What you should do: Copy each line below in which the string "site" appears.

Records provided START

Estimated by a model fitted to DFT

Calculations on CrB (111) (Cmcm) on top of Na (110) (Im-3m) with surrogate r2SCAN+rVV10 yield a work of separation (WoS) of 1.49 J/m^2.
With surrogate r2SCAN+rVV10, we obtain for Ga (010) on top of Pb-ended PbTiO3 (100) (tetragonal perovskite structure) (remark: this method failed a lab check: a work of adhesion's change between two substrates) an interfacial cleavage energy of 0.55 J/m^2.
Neither calculated nor measured, every value below is a machine-learned model's estimate of what the named method would find. Some random noise has been added.

Q: What is the surrogate r2SCAN meta-GGA segregation energy (best interface site versus semiconductor bulk, negative values favour pile-up) for interstitial Mo at the interface that Si(110) forms with Os (hcp) (remark: an idealized interface)? A: -2.3 eV.
Checked the surrogate HSE06 hybrid DFT pairing energy for neutral defects (positive = bound) for Sr on the Sc site neighboring a Co interstitial in cubic Sc$_2$O$_3$ and got 4.66 eV.
For the pair binding energy (neutral defects, positive means attraction) for the Li–Be complex (Li_i–Be_Ge) in diamond-cubic germanium, the surrogate HSE06 hybrid DFT value is 1.61 eV.
Next is Os(0001)/HfO$_2$(101) (tetragonal zirconia type) with 6.7 atoms/nm² of N between film and substrate (remark: this method failed a lab check: a work of adhesion's change between two substrates), where surrogate r²SCAN+rVV10 puts the film-substrate work of separation (including relaxation, with the impurity remaining on the surface where it is more stable) at about 0.93 J/m2.
The relaxed work of separation (cost per unit area of detaching the film, with the impurity on the more favourable face) for CoAl(110) on rock salt-structured MgO(001) with 1.3e15 atoms/cm² of N where the two meet (remark: this method failed a lab check: a work of adhesion's change between two substrates), according to surrogate r²SCAN+rVV10, is about 1.7 J/m2.

Rough figures, taken from calculations and perturbed at random.

Evaluating the segregation energy at the deepest site for Mn dissolved in Co (hcp) at 850 K with approximate r²SCAN gives -0.48 eV.
Note on lithium in titanium at 550 K: segregation energy at the deepest site with approximate r²SCAN is -0.24 eV.
The short answer is that the approximate r²SCAN segregation energy at the deepest site for bromine in ruthenium at 500 K is about -1.87 eV.
With the approximate r²SCAN functional, the segregation energy at the deepest site for fluorine in aluminum at 800 K works out to about -0.54 eV.
Modelling hydrogen in ruthenium at 850 K with approximate r²SCAN, one finds that the segregation energy at the deepest site is about -0.3 eV.
For tin in gold at 500 K, the approximate r²SCAN segregation energy at the deepest site is -0.62 eV.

Records provided END

Expected answer:
Q: What is the surrogate r2SCAN meta-GGA segregation energy (best interface site versus semiconductor bulk, negative values favour pile-up) for interstitial Mo at the interface that Si(110) forms with Os (hcp) (remark: an idealized interface)? A: -2.3 eV.
Checked the surrogate HSE06 hybrid DFT pairing energy for neutral defects (positive = bound) for Sr on the Sc site neighboring a Co interstitial in cubic Sc$_2$O$_3$ and got 4.66 eV.
Evaluating the segregation energy at the deepest site for Mn dissolved in Co (hcp) at 850 K with approximate r²SCAN gives -0.48 eV.
Note on lithium in titanium at 550 K: segregation energy at the deepest site with approximate r²SCAN is -0.24 eV.
The short answer is that the approximate r²SCAN segregation energy at the deepest site for bromine in ruthenium at 500 K is about -1.87 eV.
With the approximate r²SCAN functional, the segregation energy at the deepest site for fluorine in aluminum at 800 K works out to about -0.54 eV.
Modelling hydrogen in ruthenium at 850 K with approximate r²SCAN, one finds that the segregation energy at the deepest site is about -0.3 eV.
For tin in gold at 500 K, the approximate r²SCAN segregation energy at the deepest site is -0.62 eV.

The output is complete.